• PROMPT: Check the entries below for lines with "alone"; report only how many there are.
EXERCISE MATERIAL section start
Relaxed structures: I4/mmm BaO2(001) on I-42d ZnSiAs2(100)

4 cells of BaO2(001) on 1 of ZnSiAs2(100), with [110] along [010]; the film is strained by +4.3% and +1.7% in the plane and −1.1% along its normal. The learned potential PET-MAD placed the film on the substrate, for up to three pairs of terminations. DFT then relaxed up to 6 Å on each side of the interface, with the rest of the substrate held and the rest of the film rigid, and the same atoms of each slab alone.

The interface (32 As, 24 Ba, 48 O, 16 Si and 16 Zn atoms), relaxed in r2SCAN+rVV10:
136
Lattice="5.5918 0 0 0 10.9018 0 0 0 56" pbc="T T F"
As 1.087 0.588 7.035
As 4.821 9.709 7.188
Si 2.855 10.704 8.512
Zn 0.359 2.205 8.693
Si 0.398 8.126 8.666
Zn 2.111 6.354 8.825
As 4.02 1.402 9.849
As 4.31 6.88 9.834
As 1.393 4.137 9.861
As 1.541 9.562 10.106
Zn 5.534 0.068 11.299
Si 2.773 2.779 11.286
Si 5.543 5.436 11.259
Zn 2.883 8.112 11.394
As 4.194 4.088 12.632
As 1.468 1.363 12.703
As 1.327 6.814 12.703
As 4.194 9.539 12.774
Si 2.796 0 14.101
Zn 0 2.725 14.101
Zn 2.796 5.451 14.101
Si 0 8.176 14.101
As 1.398 9.539 15.428
As 4.123 1.363 15.499
As 4.264 6.814 15.499
As 1.398 4.088 15.569
Zn 0 0 16.897
Si 2.796 2.725 16.897
Si 0 5.451 16.897
Zn 2.796 8.176 16.897
As 4.194 4.088 18.224
As 1.468 1.363 18.295
As 1.327 6.814 18.295
As 4.194 9.539 18.365
Si 2.796 0 19.693
Zn 0 2.725 19.693
Zn 2.796 5.451 19.693
Si 0 8.176 19.693
As 1.398 9.539 21.02
As 4.123 1.363 21.091
As 4.264 6.814 21.091
As 1.398 4.088 21.161
Zn 0 0 22.489
Si 2.796 2.725 22.489
Si 0 5.451 22.489
Zn 2.796 8.176 22.489
As 4.17 4.107 23.798
As 1.527 1.291 23.893
As 1.293 6.872 23.892
As 4.263 9.481 23.964
Zn 5.559 2.681 25.155
Zn 2.798 5.55 25.219
Si 2.873 10.789 25.296
Si 0.031 8.2 25.419
As 1.344 4.122 26.511
As 4.146 1.32 26.638
As 4.147 6.883 26.735
As 1.558 9.506 26.812
Zn 0.677 0.714 27.733
Si 2.412 2.446 27.765
Si 5.38 5.202 27.868
Zn 3.338 8.334 28.647
As 3.883 3.738 29.144
As 0.875 6.799 29.423
O 2.664 4.91 29.637
O 5.075 7.915 29.576
O 3.048 9.644 30.2
O 0.743 1.129 30.67
O 0.84 6.383 31.186
Ba 0.69 9.438 31.346
Ba 3.595 1.18 31.384
Ba 0.939 3.685 31.428
Ba 3.643 6.338 31.468
O 3.391 9.209 31.599
O 0.675 1.053 32.159
O 3.487 3.655 32.176
O 3.498 0.906 33.999
O 0.744 3.883 34.002
O 3.57 6.585 34.002
O 0.685 9.131 33.99
Ba 3.544 3.731 34.633
Ba 0.731 1.077 34.742
Ba 3.505 9.237 34.742
Ba 0.745 6.47 34.823
O 3.526 1.039 35.472
O 0.73 3.764 35.472
O 3.526 6.49 35.472
O 0.73 9.215 35.472
O 0.732 1.039 37.352
O 3.528 3.765 37.352
O 0.732 6.49 37.352
O 3.528 9.216 37.352
Ba 3.528 1.041 38.097
Ba 0.732 3.767 38.097
Ba 3.528 6.492 38.097
Ba 0.732 9.218 38.097
O 0.73 1.039 38.842
O 3.526 3.764 38.842
O 0.73 6.49 38.842
O 3.526 9.215 38.842
O 3.528 1.039 40.722
O 0.732 3.765 40.722
O 3.528 6.49 40.722
O 0.732 9.216 40.722
Ba 0.732 1.041 41.467
Ba 3.528 3.767 41.467
Ba 0.732 6.492 41.467
Ba 3.528 9.218 41.467
O 3.526 1.039 42.212
O 0.73 3.764 42.212
O 3.526 6.49 42.212
O 0.73 9.215 42.212
O 0.732 1.039 44.093
O 3.528 3.765 44.093
O 0.732 6.49 44.093
O 3.528 9.216 44.093
Ba 3.516 1.036 44.83
Ba 0.72 3.762 44.83
Ba 3.516 6.487 44.83
Ba 0.72 9.212 44.83
O 0.72 1.039 45.571
O 3.515 3.765 45.571
O 0.72 6.49 45.571
O 3.515 9.216 45.571
O 3.522 1.035 47.427
O 0.726 3.76 47.427
O 3.522 6.486 47.427
O 0.726 9.211 47.427
Ba 0.721 1.029 48.166
Ba 3.517 3.754 48.166
Ba 0.721 6.479 48.166
Ba 3.517 9.205 48.166
O 3.515 1.029 48.923
O 0.719 3.754 48.923
O 3.515 6.48 48.923
O 0.719 9.205 48.923

The strained slab of I4/mmm BaO2(001) alone (24 Ba and 48 O atoms), relaxed in r2SCAN+rVV10:
72
Lattice="5.5918 0 0 0 10.9018 0 0 0 32" pbc="T T F"
O 0.735 1.032 6.849
O 3.528 3.758 6.849
O 0.733 6.484 6.849
O 3.53 9.209 6.849
Ba 3.532 1.033 7.621
Ba 0.738 3.758 7.621
Ba 3.534 6.484 7.621
Ba 0.737 9.209 7.621
O 0.736 1.035 8.338
O 3.528 3.76 8.338
O 0.732 6.485 8.338
O 3.53 9.211 8.338
O 3.528 1.037 10.213
O 0.729 3.762 10.213
O 3.525 6.488 10.213
O 0.731 9.213 10.213
Ba 0.739 1.035 10.949
Ba 3.534 3.761 10.949
Ba 0.738 6.486 10.949
Ba 3.534 9.212 10.949
O 3.538 1.037 11.689
O 0.742 3.762 11.689
O 3.538 6.488 11.689
O 0.742 9.213 11.689
O 0.744 1.037 13.569
O 3.54 3.762 13.569
O 0.744 6.488 13.569
O 3.54 9.213 13.569
Ba 3.54 1.039 14.314
Ba 0.744 3.764 14.314
Ba 3.54 6.49 14.314
Ba 0.744 9.215 14.314
O 0.742 1.037 15.059
O 3.538 3.762 15.059
O 0.742 6.488 15.059
O 3.538 9.213 15.059
O 3.54 1.037 16.94
O 0.744 3.762 16.94
O 3.54 6.488 16.94
O 0.744 9.213 16.94
Ba 0.744 1.039 17.685
Ba 3.54 3.764 17.685
Ba 0.744 6.49 17.685
Ba 3.54 9.215 17.685
O 3.538 1.037 18.43
O 0.742 3.762 18.43
O 3.538 6.488 18.43
O 0.742 9.213 18.43
O 0.744 1.037 20.31
O 3.54 3.762 20.31
O 0.744 6.488 20.31
O 3.54 9.213 20.31
Ba 3.527 1.034 21.048
Ba 0.732 3.759 21.048
Ba 3.527 6.485 21.048
Ba 0.732 9.21 21.048
O 0.731 1.037 21.788
O 3.527 3.762 21.788
O 0.731 6.488 21.788
O 3.527 9.213 21.788
O 3.533 1.033 23.645
O 0.738 3.758 23.645
O 3.533 6.484 23.645
O 0.738 9.209 23.645
Ba 0.733 1.026 24.383
Ba 3.529 3.752 24.383
Ba 0.733 6.477 24.383
Ba 3.529 9.203 24.383
O 3.526 1.027 25.141
O 0.731 3.752 25.141
O 3.526 6.478 25.141
O 0.731 9.203 25.141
EXERCISE MATERIAL section end
• EXERCISE RESPONSE: 2